_Your task_
Repeat only the stretch of lines below that runs from the line with "ReCa2S6: 1.4" through the line with "Ba3GeAs2Se8: 1.4", unaltered.

[Data listing]

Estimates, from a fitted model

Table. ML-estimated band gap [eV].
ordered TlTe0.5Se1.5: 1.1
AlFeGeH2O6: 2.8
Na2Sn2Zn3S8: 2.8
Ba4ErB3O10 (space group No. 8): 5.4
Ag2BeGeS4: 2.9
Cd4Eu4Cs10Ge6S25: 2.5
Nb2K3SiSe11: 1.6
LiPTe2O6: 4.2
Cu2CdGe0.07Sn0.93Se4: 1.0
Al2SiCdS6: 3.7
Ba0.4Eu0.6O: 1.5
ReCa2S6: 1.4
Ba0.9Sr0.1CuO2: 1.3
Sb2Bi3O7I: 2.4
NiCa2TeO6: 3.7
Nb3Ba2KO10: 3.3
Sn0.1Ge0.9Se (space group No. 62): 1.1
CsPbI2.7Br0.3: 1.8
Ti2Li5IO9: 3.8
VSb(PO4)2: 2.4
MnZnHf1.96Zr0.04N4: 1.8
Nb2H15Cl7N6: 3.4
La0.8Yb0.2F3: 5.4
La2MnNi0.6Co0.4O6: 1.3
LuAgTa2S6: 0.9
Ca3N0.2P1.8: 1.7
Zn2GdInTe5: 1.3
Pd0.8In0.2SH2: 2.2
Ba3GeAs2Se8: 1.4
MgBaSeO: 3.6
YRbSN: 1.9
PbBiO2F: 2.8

[/Data listing]

_Written response_
ReCa2S6: 1.4
Ba0.9Sr0.1CuO2: 1.3
Sb2Bi3O7I: 2.4
NiCa2TeO6: 3.7
Nb3Ba2KO10: 3.3
Sn0.1Ge0.9Se (space group No. 62): 1.1
CsPbI2.7Br0.3: 1.8
Ti2Li5IO9: 3.8
VSb(PO4)2: 2.4
MnZnHf1.96Zr0.04N4: 1.8
Nb2H15Cl7N6: 3.4
La0.8Yb0.2F3: 5.4
La2MnNi0.6Co0.4O6: 1.3
LuAgTa2S6: 0.9
Ca3N0.2P1.8: 1.7
Zn2GdInTe5: 1.3
Pd0.8In0.2SH2: 2.2
Ba3GeAs2Se8: 1.4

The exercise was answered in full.